## What to produce
Start at the line with "When CO_ads →" in the records below, stop at the line with "When CHCHCHC(C)CH(ads) →", and return every line in that span exactly, the two end lines included.
....
Simulation summary

We ran harmonic transition-state theory on optB88-vdW//rev-vdW-DF2 on the surface reaction cyclo[C(CH$_{2}$CH$_{3}$)(O)CHCHCHCH](a) → CH$_{3}$CH$_{2}$C(O)CHCHCHCH(a) on the Ru(0001) facet (remark: the same calculation in rev-vdW-DF2 missed its lab check on barriers) and found that its base-10 logarithm of the forward reaction rate constant in s⁻¹ at 200 °C is 6.6, its base-10 logarithm of the forward reaction rate constant in s⁻¹ at 300 °C is 7.8, its base-10 logarithm of the forward reaction rate constant in s⁻¹ at 400 °C is 8.6 and its log10 of the reverse rate constant in s⁻¹ at 300 °C is 2.0.

When the dissociation of adsorbed NH$_{3}$ into adsorbed NH$_{2}$ and H on C$_{6}$H$_{6}$-precovered Mo(110) (1.1 C$_{6}$H$_{6}$ per nm²) (1.75 nm² of surface per periodic cell) is calculated with harmonic transition-state theory on rev-vdW-DF2 (remark: this method missed its lab check on clean surfaces' barriers), the base-10 logarithm of the forward reaction rate constant in s⁻¹ at 200 °C is 5.7, the base-10 logarithm of the forward reaction rate constant in s⁻¹ at 300 °C is 6.9, the base-10 logarithm of the forward reaction rate constant in s⁻¹ at 400 °C is 7.7 and the log10 of the reverse rate constant in s⁻¹ at 300 °C, per site at unit coverages is -1.0.

When CO_ads → C$_{ads}$ + O_ads on Ir(211) (O precoverage 3.7 nm⁻²) (1.09 nm² of surface per periodic cell) is calculated with harmonic transition-state theory on optB88-vdW//rev-vdW-DF2 (remark: the same calculation in rev-vdW-DF2 missed its lab check on clean surfaces' barriers), the base-10 logarithm of the forward reaction rate constant in s⁻¹ at 200 °C is -16.9, the base-10 logarithm of the forward reaction rate constant in s⁻¹ at 300 °C is -11.9, the base-10 logarithm of the forward reaction rate constant in s⁻¹ at 400 °C is -8.4, the log10 of the reverse rate constant in s⁻¹ at 300 °C, per site at unit coverages is 7.1 and the log10(s$_{r}$) at 300 °C, with s$_{r}$ the reactive sticking coefficient without blocking by the layer is -10.7.

When CHCHCHC(C)CH(ads) → CHCHCH(ads) + CHCC(ads) on δ-Ni$_{2}$Si(100) with Ni termination, axes b < a < c is calculated with harmonic transition-state theory on rev-vdW-DF2 (remark: this method missed its lab check on barriers), the base-10 logarithm of the forward reaction rate constant in s⁻¹ at 200 °C is -1.7, the base-10 logarithm of the forward reaction rate constant in s⁻¹ at 300 °C is 1.0, the base-10 logarithm of the forward reaction rate constant in s⁻¹ at 400 °C is 2.9 and the log10 of the reverse rate constant in s⁻¹ at 300 °C, per site at unit coverages is 2.7.

When the elementary step Mo(NH$_{3}$)F$_{6}$* → Mo(NH$_{3}$)F$_{5}$* + F* on β-Mo$_{2}$N(001) (Mo/N termination) is calculated with harmonic transition-state theory on r²SCAN+rVV10//rev-vdW-DF2 (remark: the same calculation in rev-vdW-DF2 missed its lab check on barriers; may include the slab's own magnetism; the program warned about an electronic state), the base-10 logarithm of the forward reaction rate constant in s⁻¹ at 200 °C is 11.2, the base-10 logarithm of the forward reaction rate constant in s⁻¹ at 300 °C is 11.6, the base-10 logarithm of the forward reaction rate constant in s⁻¹ at 400 °C is 11.9 and the log10 of the reverse rate constant in s⁻¹ at 300 °C, per site at unit coverages is 9.6.

When CF$_{3}$* → CF$_{2}$* + F* on Rh(211) is calculated with harmonic transition-state theory on optB88-vdW//rev-vdW-DF2 (remark: the same calculation in rev-vdW-DF2 missed its lab check on barriers), the base-10 logarithm of the forward reaction rate constant in s⁻¹ at 200 °C is 10.9, the base-10 logarithm of the forward reaction rate constant in s⁻¹ at 300 °C is 11.2, the base-10 logarithm of the forward reaction rate constant in s⁻¹ at 400 °C is 11.5 and the log10 of the reverse rate constant in s⁻¹ at 300 °C, per site at unit coverages is 3.8.

We ran harmonic transition-state theory on optB88-vdW//rev-vdW-DF2 on cyclo[C(CH$_{2}$CH$_{3}$)(SiCl)CHCHCHCH]_ads → cyclo[C(CH$_{2}$CH$_{3}$)(Si)CHCHCHCH]_ads + Cl_ads at the Ni/Si-terminated NiSi(111) surface (remark: the same calculation in rev-vdW-DF2 missed its lab check on barriers; the surface itself rearranges; the barrier may be too low, as DFT didn't follow the whole path) and found that its base-10 logarithm of the forward reaction rate constant in s⁻¹ at 200 °C is 6.5, its base-10 logarithm of the forward reaction rate constant in s⁻¹ at 300 °C is 7.5, its base-10 logarithm of the forward reaction rate constant in s⁻¹ at 400 °C is 8.3 and its log10 of the reverse rate constant in s⁻¹ at 300 °C, per site at unit coverages is 3.7.

We ran harmonic transition-state theory on rev-vdW-DF2 on the dissociation of adsorbed SiBr$_{3}$N(CH$_{3}$)$_{2}$ into adsorbed N(CH$_{3}$)$_{2}$ and SiBr$_{3}$ on the Si-terminated (112) surface of tetragonal MoSi$_{2}$ (remark: this method missed its lab check on barriers; only an estimate, as no saddle converged) and found that its base-10 logarithm of the forward reaction rate constant in s⁻¹ at 200 °C is 4.8, its base-10 logarithm of the forward reaction rate constant in s⁻¹ at 300 °C is 6.4, its base-10 logarithm of the forward reaction rate constant in s⁻¹ at 400 °C is 7.5, its log10 of the reverse rate constant in s⁻¹ at 300 °C, per site at unit coverages is -4.0 and its log10 of the reaction probability per gas-surface collision at 300 °C is -4.1.

When the reaction SiN(CH3)2* → N(CH3)2* + Si* on Si-terminated C54-TiSi2(111) is calculated with harmonic transition-state theory on RPBE//rev-vdW-DF2 (remark: the surface itself rearranges), the base-10 logarithm of the forward reaction rate constant in s⁻¹ at 200 °C is 7.9, the base-10 logarithm of the forward reaction rate constant in s⁻¹ at 300 °C is 8.6, the base-10 logarithm of the forward reaction rate constant in s⁻¹ at 400 °C is 9.1 and the log10 of the reverse rate constant in s⁻¹ at 300 °C, per site at unit coverages is 10.1.

We ran harmonic transition-state theory on r²SCAN+rVV10//rev-vdW-DF2 on HN(CH$_{3}$)$_{2}$_ad → N(CH$_{3}$)$_{2}$_ad + H_ad on IrSi (011) (Si-terminated, axes b < a < c) (remark: the same calculation in rev-vdW-DF2 missed its lab check on barriers) and found that its base-10 logarithm of the forward reaction rate constant in s⁻¹ at 200 °C is 6.2, its base-10 logarithm of the forward reaction rate constant in s⁻¹ at 300 °C is 7.4, its base-10 logarithm of the forward reaction rate constant in s⁻¹ at 400 °C is 8.3, its log10 of the reverse rate constant in s⁻¹ at 300 °C, per site at unit coverages is 6.7 and its log10 of the reaction probability per gas-surface collision at 300 °C is 0.0.

When the surface step Al(C$_{2}$H$_{5}$)$_{3}$I* + Cu* ⟶ Al(C$_{2}$H$_{5}$)$_{2}$I* + Cu(C$_{2}$H$_{5}$)* on θ-CuAl$_{2}$(001) terminated by Al is calculated with harmonic transition-state theory on r²SCAN+rVV10//rev-vdW-DF2 (remark: the same calculation in rev-vdW-DF2 missed its lab check on barriers; the surface itself rearranges; the saddle is only one stage's, and another may be higher; DFT didn't follow the whole path; further bonds break past the saddle), the log10 k$_{fwd}$ (s⁻¹ per site, unit coverages) at 200 °C is 3.2, the log10 k$_{fwd}$ (s⁻¹ per site, unit coverages) at 300 °C is 4.8 and the log10 k$_{fwd}$ (s⁻¹ per site, unit coverages) at 400 °C is 6.0.

When the reaction HF* → F* + H* on Si-terminated NiSi2(111) is calculated with harmonic transition-state theory on RPBE//rev-vdW-DF2, the base-10 logarithm of the forward reaction rate constant in s⁻¹ at 200 °C is 6.0, the base-10 logarithm of the forward reaction rate constant in s⁻¹ at 300 °C is 7.0, the base-10 logarithm of the forward reaction rate constant in s⁻¹ at 400 °C is 7.7, the log10 of the reverse rate constant in s⁻¹ at 300 °C, per site at unit coverages is -4.7 and the log10 of the reaction probability per gas-surface collision at 300 °C is -6.3.

When the surface reaction Al(N(CH$_{3}$)$_{2}$)Cl(ads) → AlCl(ads) + N(CH$_{3}$)$_{2}$(ads) on aluminum-terminated RuAl(100) is calculated with harmonic transition-state theory on r²SCAN+rVV10//rev-vdW-DF2 (remark: the same calculation in rev-vdW-DF2 missed its lab check on barriers), the base-10 logarithm of the forward reaction rate constant in s⁻¹ at 200 °C is -1.2, the base-10 logarithm of the forward reaction rate constant in s⁻¹ at 300 °C is 1.3, the base-10 logarithm of the forward reaction rate constant in s⁻¹ at 400 °C is 3.1 and the log10 of the reverse rate constant in s⁻¹ at 300 °C, per site at unit coverages is 10.8.

When the step in which surface-bound Al(N(CH$_{3}$)$_{2}$)3 and Ti(CH$_{3}$)Cl$_{3}$ react to leave Al(N(CH$_{3}$)$_{2}$)3Cl and Ti(CH$_{3}$)Cl$_{2}$ bound to the aluminum-terminated (110) face of gamma-TiAl is calculated with harmonic transition-state theory on rev-vdW-DF2 (remark: this method missed its lab check on barriers), the log10 k$_{fwd}$ (s⁻¹ per site, unit coverages) at 200 °C is 0.7, the log10 k$_{fwd}$ (s⁻¹ per site, unit coverages) at 300 °C is 2.9, the log10 k$_{fwd}$ (s⁻¹ per site, unit coverages) at 400 °C is 4.4 and the log10 of the reverse rate constant in s⁻¹ at 300 °C, per site at unit coverages is 6.8.

We ran harmonic transition-state theory on r²SCAN+rVV10//rev-vdW-DF2 on the dissociation step *CH$_{2}$C → *CH$_{2}$ + *C on the (110) facet of RhAl terminated by both Al and Rh (remark: the same calculation in rev-vdW-DF2 missed its lab check on barriers) and found that its base-10 logarithm of the forward reaction rate constant in s⁻¹ at 200 °C is -10.0, its base-10 logarithm of the forward reaction rate constant in s⁻¹ at 300 °C is -6.0, its base-10 logarithm of the forward reaction rate constant in s⁻¹ at 400 °C is -3.1 and its log10 of the reverse rate constant in s⁻¹ at 300 °C, per site at unit coverages is 5.9.

We ran harmonic transition-state theory on optB88-vdW//rev-vdW-DF2 on CHCHCC* dissociation into CHCC* and CH* on Cu(111) (remark: the same calculation in rev-vdW-DF2 missed its lab check on barriers) and found that its base-10 logarithm of the forward reaction rate constant in s⁻¹ at 200 °C is -7.6, its base-10 logarithm of the forward reaction rate constant in s⁻¹ at 300 °C is -4.0, its base-10 logarithm of the forward reaction rate constant in s⁻¹ at 400 °C is -1.5 and its log10 of the reverse rate constant in s⁻¹ at 300 °C, per site at unit coverages is 9.6.

We ran harmonic transition-state theory on optB88-vdW//rev-vdW-DF2 on the reaction Sc(N(CH3)2)* → Sc(CH3NCH2)* + H* on Al/Sc-terminated Al3Sc(111) (remark: the same calculation in rev-vdW-DF2 missed its lab check on barriers) and found that its base-10 logarithm of the forward reaction rate constant in s⁻¹ at 200 °C is 4.6, its base-10 logarithm of the forward reaction rate constant in s⁻¹ at 300 °C is 6.1, its base-10 logarithm of the forward reaction rate constant in s⁻¹ at 400 °C is 7.1 and its log10 of the reverse rate constant in s⁻¹ at 300 °C, per site at unit coverages is 5.0.

When the reaction Co(CH3CH(CH2)CH3)Cl* + H* → CoCl* + CH3CH(CH3)CH3* on Al/Co-terminated CoAl(110) is calculated with harmonic transition-state theory on RPBE//rev-vdW-DF2 (remark: the program warned about an electronic state), the log10 k$_{fwd}$ (s⁻¹ per site, unit coverages) at 200 °C is 9.0, the log10 k$_{fwd}$ (s⁻¹ per site, unit coverages) at 300 °C is 9.9, the log10 k$_{fwd}$ (s⁻¹ per site, unit coverages) at 400 °C is 10.6 and the log10 of the reverse rate constant in s⁻¹ at 300 °C, per site at unit coverages is 1.4.

We ran harmonic transition-state theory on optB88-vdW//rev-vdW-DF2 on the reaction Co(CH2CHCH2)(CO)3* → Co(CH2CHCH2)(CO)2* + CO* on Si-terminated CoSi2(111) (remark: the same calculation in rev-vdW-DF2 missed its lab check on barriers; an adsorbed state has a lower form, perhaps behind a barrier) and found that its base-10 logarithm of the forward reaction rate constant in s⁻¹ at 200 °C is 6.7, its base-10 logarithm of the forward reaction rate constant in s⁻¹ at 300 °C is 7.4 and its base-10 logarithm of the forward reaction rate constant in s⁻¹ at 400 °C is 7.9.

When the reaction W(N(CH3)2)2* + H* → W(N(CH3)2)* + HN(CH3)2* on Si-terminated tetragonal WSi2(112) is calculated with harmonic transition-state theory on r²SCAN+rVV10//rev-vdW-DF2 (remark: the same calculation in rev-vdW-DF2 missed its lab check on barriers; only an estimate, as no saddle converged), the log10 k$_{fwd}$ (s⁻¹ per site, unit coverages) at 200 °C is -2.2, the log10 k$_{fwd}$ (s⁻¹ per site, unit coverages) at 300 °C is 0.8, the log10 k$_{fwd}$ (s⁻¹ per site, unit coverages) at 400 °C is 2.9 and the log10 of the reverse rate constant in s⁻¹ at 300 °C, per site at unit coverages is 3.8.

We ran harmonic transition-state theory on r²SCAN+rVV10//rev-vdW-DF2 on the reaction Al(CH3)3* → Al(CH3)2* + CH3* on Al/Ni-terminated NiAl(110) precovered with 8.5 CO per nm² (0.94 nm² of surface per periodic cell) (remark: the same calculation in rev-vdW-DF2 missed its lab check on clean surfaces' barriers; it may split as it lands; the barrier may be far too high, as the top wasn't joined to the reactant; no saddle, as the path falls straight to the products) and found that its base-10 logarithm of the forward reaction rate constant in s⁻¹ at 200 °C is 6.5, its base-10 logarithm of the forward reaction rate constant in s⁻¹ at 300 °C is 7.1 and its base-10 logarithm of the forward reaction rate constant in s⁻¹ at 400 °C is 7.6.

We ran harmonic transition-state theory on RPBE//rev-vdW-DF2 on the step in which adsorbed CH$_{3}$CO and adsorbed O react to give adsorbed CH$_{2}$CO and adsorbed OH on W(110) and found that its log10 k$_{fwd}$ (s⁻¹ per site, unit coverages) at 200 °C is -3.5, its log10 k$_{fwd}$ (s⁻¹ per site, unit coverages) at 300 °C is -0.7, its log10 k$_{fwd}$ (s⁻¹ per site, unit coverages) at 400 °C is 1.2 and its log10 of the reverse rate constant in s⁻¹ at 300 °C, per site at unit coverages is 9.7.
....
## Answer section
When CO_ads → C$_{ads}$ + O_ads on Ir(211) (O precoverage 3.7 nm⁻²) (1.09 nm² of surface per periodic cell) is calculated with harmonic transition-state theory on optB88-vdW//rev-vdW-DF2 (remark: the same calculation in rev-vdW-DF2 missed its lab check on clean surfaces' barriers), the base-10 logarithm of the forward reaction rate constant in s⁻¹ at 200 °C is -16.9, the base-10 logarithm of the forward reaction rate constant in s⁻¹ at 300 °C is -11.9, the base-10 logarithm of the forward reaction rate constant in s⁻¹ at 400 °C is -8.4, the log10 of the reverse rate constant in s⁻¹ at 300 °C, per site at unit coverages is 7.1 and the log10(s$_{r}$) at 300 °C, with s$_{r}$ the reactive sticking coefficient without blocking by the layer is -10.7.

When CHCHCHC(C)CH(ads) → CHCHCH(ads) + CHCC(ads) on δ-Ni$_{2}$Si(100) with Ni termination, axes b < a < c is calculated with harmonic transition-state theory on rev-vdW-DF2 (remark: this method missed its lab check on barriers), the base-10 logarithm of the forward reaction rate constant in s⁻¹ at 200 °C is -1.7, the base-10 logarithm of the forward reaction rate constant in s⁻¹ at 300 °C is 1.0, the base-10 logarithm of the forward reaction rate constant in s⁻¹ at 400 °C is 2.9 and the log10 of the reverse rate constant in s⁻¹ at 300 °C, per site at unit coverages is 2.7.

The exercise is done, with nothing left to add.